__TASK TO CARRY OUT__
Provide the number of lines in the records that hold the string "r²SCAN", without any other words.

[Collected data entries]
────────────────────

At the ML-r²SCAN level, a-HfSiO4 covered by largely disordered NiSr (remark: a learned potential made the glass) shows a unrelaxed work of separation of 2.58 J/m².
At the ML-r²SCAN level, a neutral vacancy on the O sublattice (VO) in SrCaYBiO6 in P-1 (oxygen chemical potential at its upper limit) shows a formation energy of 2.59 eV.
According to ML-r2SCAN+rVV10, the interface between CuAu(101) and rock salt-type TiN(110) (remark: this method failed a lab check) has a work of separation of 2.51 J/m².
According to ML-HSE06+SOC, In0.8125Al0.1875P0.875Sb0.125/ZnS0.375Te0.625 on Zn0.625Cd0.375Se(001) (remark: this method failed a lab check) has an electron barrier from the first layer into the second of 0.44 eV.
At the ML model of the study of adsorption in HSE06+D4 (starting from r2SCAN's structures) level, the (100) surface of LiLa4CuO8 in Cmmm shows an adsorption energy of CO by HSE06+D4 of -0.86 eV.
At the ML-HSE06 level, Ca3CuK3 in C2/m shows an estimated band gap of 0.00 eV.
At the ML-r2SCAN+rVV10 level, Nb3Te(111) on a Ti2GaN(0001) substrate (remark: this method failed a lab check) shows a work of separation of 4.06 J/m².
At the ML-r2SCAN with hybrid band edges level, a film of a-Si0.8Ta0.2O1.8N0.2 on Si (remark: a learned potential made the glass; this method failed a lab check) shows an electron barrier of 1.73 eV.
According to ML-r2SCAN+rVV10, RbI(100) on a Fe3Al(110) substrate (remark: this method failed a lab check) has a work of separation of 0.55 J/m².
According to ML-r2SCAN+rVV10, P4/mmm BaNb7O9(001) on Pna21 ZnSiN2(100) (remark: this method failed a lab check) has a work of separation of 1.71 J/m².
At the ML-r2SCAN+rVV10 with HSE06 band edges level, a Cs2PaF7(001)/CsF(100) heterostructure shows a valence offset (film less substrate) of -1.20 eV.
At the ML-r²SCAN level, a TaGe2/O-terminated diamond(001) Schottky contact shows an interface energy of -1.74 J/m².
At the ML-r2SCAN with HSE06 band edges level, a MoAl5/CdS(10-10) Schottky contact (remark: this method failed a lab check) shows an electron barrier of -0.02 eV.
According to ML-r²SCAN, RbBeF3 in Pnma has a static dielectric constant of 4.84.
According to an ML model of the study of adsorption in HSE06+D4 (starting from r2SCAN's structures), Mo4Nb3W(110) in P4/mmm has an adsorption energy of CO by HSE06+D4 of -2.60 eV.
According to ML-HSEsol, RhSiTe in P21/c has an estimated band gap of 0.93 eV.
At the ML-r²SCAN level, Th2Ni3PtGe4 in P-4m2 shows a shear modulus of 61 GPa.
At the ML-r²SCAN level, a-Al2O3 covered by largely disordered La3Ru, with 7 O/nm² at the interface (remark: a learned potential made the glass) shows a unrelaxed work of separation of 2.99 J/m².
At the ML-r2SCAN+rVV10 with HSE06 band edges level, a TaB(010) contact on ferroelectric orthorhombic HfO2(110) (remark: this method failed a lab check) shows an electron barrier of 1.76 eV.
At the ML-r2SCAN+rVV10 with HSE06 band edges level, F-43m AlSb(111)B on P63mc AlN(10-10) shows a valence offset (film less substrate) of 2.60 eV.
At the ML-HSE06+SOC level, the Hg0.625Mg0.375Se/InP heterojunction, pseudomorphic on ZnTe(001) (remark: this method failed a lab check) shows a hole barrier from the first layer into the second of -0.30 eV.
At the ML-r²SCAN level, GdInSi3TeO12 in P21/c (remark: without LO-TO splitting) shows a highest zone-center phonon frequency of 1104 cm-1.
According to ML-HSEsol, Li2RaP2 in I4/mmm has an estimated band gap of 0.81 eV.
According to ML-r2SCAN+rVV10, Ga2VSb in I-43m has a formation energy of -0.06 eV/atom.
According to ML-r²SCAN, the (110) surface of TaV3N2 in Imma has a surface energy of 2.49 J/m2.
According to ML-r2SCAN+D3, a-As28Sb6S29Te37 (remark: a learned potential made the glass) has a formation energy of 0.02 eV/atom.
According to ML-HSE06, C on Sb's site in NaBeSb in P63/mmc (remark: further charges may be stable) has a transition level above valence band (0/-1) of 0.08 eV.
According to ML-r²SCAN, an isolated Mg solute atom in bcc Cr has a heat of solution from its element of 1.29 eV.
At the ML-r2SCAN+rVV10 level, K3SbSe4 in Cmc21 shows a hole mass of 1.99 m_e.
According to ML-r2SCAN+rVV10, C9H18ClNO2 in P21 has a formation energy of -0.31 eV/atom.
At the ML-r²SCAN level, La3Ir7Zn2 in R-3m shows a bulk modulus of 181 GPa.
According to ML-r²SCAN, TaPd5Zn(001) in P4/mmm has an adsorption energy of H by r2SCAN of -0.36 eV.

────────────────────

__RESPONSE__
11